Reproduce the lines from the one holding "Hf$_2$O$_8$TiV & #6" to the end of the entries. Include both ends and change nothing.

- [Collected data]:
########################################

Crystal & Symmetry & Case & Functional & Remark & Result & experiment \\
\hline
ordered Mg$_{0.5}$Zn$_{0.5}$O & #156 & - & r²SCAN & - & cell length a 3.261 Å; lattice parameter c 5.134 Å & - \\
C40 TaSi2 & P6222 & Ga substituting for Si, 16.7% Ga & GGA-PBEsol & - & cell length a 4.784 Å; lattice parameter c 6.621 Å; average distance from the impurity site to the 14 nearest atoms 2.860 Å; relative change in mean atomic volume 1.860 % & - \\
AlAs$_4$GaIn$_2$ & #82 & tin dopant on an aluminum site (Sn$_{\mathrm{Al}}$), 1 in 4 & GGA-PBEsol & - & cell length a 5.940 Å; lattice parameter c 11.76 Å; average distance from the impurity site to the 4 nearest atoms 2.637 Å; relative change in mean atomic volume 2.493 % & - \\
ordered NiSe$_{0.5}$S$_{0.5}$ & #156 & phosphorus dopant on a sulfur site (P$_{\mathrm{S}}$), 1 in 9 & GGA-PBEsol & - & cell length a 3.522 Å; lattice parameter c 5.114 Å; average distance from the impurity site to the 6 nearest atoms 2.313 Å; relative change in mean atomic volume -0.123 % & - \\
RbLi2H3 & P-3m1 & Zn substituting for Li, 1 in 8 & r²SCAN & doubtful & cell length a 3.462 Å; lattice parameter c 8.232 Å; average distance from the impurity site to the 6 nearest atoms 2.203 Å; relative change in mean atomic volume 7.025 % & - \\
Mo$_3$P$_5$TaW & #156 & arsenic dopant on a phosphorus site (As$_{\mathrm{P}}$) (site 4 of 5), 1 in 20 & LDA & - & cell length a 3.209 Å; lattice parameter c 15.99 Å; average distance from the impurity site to the 6 nearest atoms 2.520 Å; relative change in mean atomic volume 0.555 % & - \\
Al$_2$S$_3$ & #9 & - & r²SCAN & - & cell length a 11.29 Å; unit-cell edge length b 6.472 Å; lattice parameter c 7.036 Å & - \\
HfSSe & #187 & tellurium dopant on a selenium site (Te$_{\mathrm{Se}}$), 1 in 8 & r2SCAN+D3(BJ) & - & cell length a 3.593 Å; lattice parameter c 12.82 Å; average distance from the impurity site to the 3 nearest atoms 2.868 Å; relative change in mean atomic volume 1.479 % & - \\
ordered In$_{0.75}$Ga$_{0.25}$Bi & #121 & - & GGA-PBEsol & - & cell length a 6.818 Å; lattice parameter c 9.771 Å; mass per unit volume 9.140 g/cm³; average nearest-neighbor distance 3.021 Å; shortest interatomic distance d$_{min}$ 2.969 Å & - \\
AgAuSn & #107 & - & GGA-PBEsol & - & cell length a 3.673 Å; lattice parameter c 8.565 Å; mass per unit volume 12.17 g/cm³; average nearest-neighbor distance 2.825 Å; shortest interatomic distance d$_{min}$ 2.803 Å & - \\
ordered In$_{0.5}$Al$_{1.5}$O$_3$ & #146 & tin dopant on an aluminum site (Sn$_{\mathrm{Al}}$) (site 1 of 3), 1 in 12 & GGA-PBEsol & - & cell length a 5.046 Å; lattice parameter c 13.46 Å; average distance from the impurity site to the 6 nearest atoms 2.072 Å; relative change in mean atomic volume 3.762 % & - \\
AuCuSb$_2$ & #164 & - & GGA-PBEsol & - & cell length a 4.294 Å; lattice parameter c 5.247 Å; mass per unit volume 9.988 g/cm³; average nearest-neighbor distance 2.688 Å; shortest interatomic distance d$_{min}$ 2.623 Å & - \\
Li3Ag & P63/mmc & Mg substituting for Li, 1 in 18 & GGA-PBEsol & - & cell length a 5.736 Å; lattice parameter c 4.629 Å; average distance from the impurity site to the 12 nearest atoms 2.888 Å; relative change in mean atomic volume 1.177 % & - \\
WC-type NNb & - & tantalum dopant on a niobium site (Ta$_{\mathrm{Nb}}$), 25% Ta & r²SCAN & - & cell length a 2.950 Å; lattice parameter c 2.880 Å; average distance from the impurity site to the 6 nearest atoms 2.223 Å; relative change in mean atomic volume -0.096 % & - \\
AlAs$_3$GaIn & #156 & - & GGA-PBE & - & cell length a 4.169 Å; lattice parameter c 10.21 Å & - \\
Hf$_2$O$_8$TiV & #6 & fluorine dopant on an oxygen site (F$_{\mathrm{O}}$) (site 3 of 8), 1 in 16 & GGA-PBEsol & - & cell length a 6.291 Å; unit-cell edge length b 3.910 Å; lattice parameter c 9.000 Å; average distance from the dopant site to its nearest neighbor 1.952 Å; relative change in mean atomic volume 0.840 % & - \\
AlB$_5$N$_6$ & #189 & - & PBE+D3(BJ) & - & cell length a 4.527 Å; lattice parameter c 6.421 Å; mass per unit volume 2.405 g/cm³; average nearest-neighbor distance 1.487 Å; mean separation ⟨d⟩ between aluminum and its 3 closest neighbors 1.729 Å & - \\
AsTa & #109 & phosphorus dopant on an arsenic site (P$_{\mathrm{As}}$), 1 in 18 & GGA-PBE & - & cell length a 3.452 Å; lattice parameter c 11.78 Å; average distance from the impurity site to the 6 nearest atoms 2.573 Å; relative change in mean atomic volume -0.554 % & - \\
ordered MoS$_{0.5}$Se$_{1.5}$ & #156 & indium dopant on a molybdenum site (In$_{\mathrm{Mo}}$) (next to 6 Se), under -0.75% of biaxial strain in the (0001) plane, 12.5% In & PBE+D3(BJ) & - & cell length a 3.221 Å; lattice parameter c 12.80 Å; average distance from the impurity site to the 6 nearest atoms 2.709 Å; relative change in mean atomic volume 1.664 % & - \\
C$_2$LiMo & #166 & - & r²SCAN & - & cell length a 3.089 Å; lattice parameter c 15.34 Å & - \\
Ti2NbCN2 & P-3m1 & Ta substituting for Nb, 11.1% Ta & GGA-PBE & - & cell length a 3.054 Å; lattice parameter c 7.574 Å; average distance from the impurity site to the 6 nearest atoms 2.154 Å; relative change in mean atomic volume 0.152 % & - \\
MoSe$_3$TeW & #156 & - & PBE+D3(BJ) & - & cell length a 3.327 Å; lattice parameter c 13.00 Å & - \\
Mo3TlTe3 & P63/m & - & GGA-PBE & - & cell length a 9.745 Å; lattice parameter c 4.609 Å & a = 9.441 Å \\
Al2Sc5N7 & I-4m2 & C substituting for N (site 3 of 4), 14.3% C & GGA-PBEsol & - & cell length a 3.339 Å; lattice parameter c 33.64 Å; average distance from the impurity site to the 4 nearest atoms 2.110 Å; relative change in mean atomic volume 2.192 % & - \\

########################################

- [Expected output]:
Hf$_2$O$_8$TiV & #6 & fluorine dopant on an oxygen site (F$_{\mathrm{O}}$) (site 3 of 8), 1 in 16 & GGA-PBEsol & - & cell length a 6.291 Å; unit-cell edge length b 3.910 Å; lattice parameter c 9.000 Å; average distance from the dopant site to its nearest neighbor 1.952 Å; relative change in mean atomic volume 0.840 % & - \\
AlB$_5$N$_6$ & #189 & - & PBE+D3(BJ) & - & cell length a 4.527 Å; lattice parameter c 6.421 Å; mass per unit volume 2.405 g/cm³; average nearest-neighbor distance 1.487 Å; mean separation ⟨d⟩ between aluminum and its 3 closest neighbors 1.729 Å & - \\
AsTa & #109 & phosphorus dopant on an arsenic site (P$_{\mathrm{As}}$), 1 in 18 & GGA-PBE & - & cell length a 3.452 Å; lattice parameter c 11.78 Å; average distance from the impurity site to the 6 nearest atoms 2.573 Å; relative change in mean atomic volume -0.554 % & - \\
ordered MoS$_{0.5}$Se$_{1.5}$ & #156 & indium dopant on a molybdenum site (In$_{\mathrm{Mo}}$) (next to 6 Se), under -0.75% of biaxial strain in the (0001) plane, 12.5% In & PBE+D3(BJ) & - & cell length a 3.221 Å; lattice parameter c 12.80 Å; average distance from the impurity site to the 6 nearest atoms 2.709 Å; relative change in mean atomic volume 1.664 % & - \\
C$_2$LiMo & #166 & - & r²SCAN & - & cell length a 3.089 Å; lattice parameter c 15.34 Å & - \\
Ti2NbCN2 & P-3m1 & Ta substituting for Nb, 11.1% Ta & GGA-PBE & - & cell length a 3.054 Å; lattice parameter c 7.574 Å; average distance from the impurity site to the 6 nearest atoms 2.154 Å; relative change in mean atomic volume 0.152 % & - \\
MoSe$_3$TeW & #156 & - & PBE+D3(BJ) & - & cell length a 3.327 Å; lattice parameter c 13.00 Å & - \\
Mo3TlTe3 & P63/m & - & GGA-PBE & - & cell length a 9.745 Å; lattice parameter c 4.609 Å & a = 9.441 Å \\
Al2Sc5N7 & I-4m2 & C substituting for N (site 3 of 4), 14.3% C & GGA-PBEsol & - & cell length a 3.339 Å; lattice parameter c 33.64 Å; average distance from the impurity site to the 4 nearest atoms 2.110 Å; relative change in mean atomic volume 2.192 % & - \\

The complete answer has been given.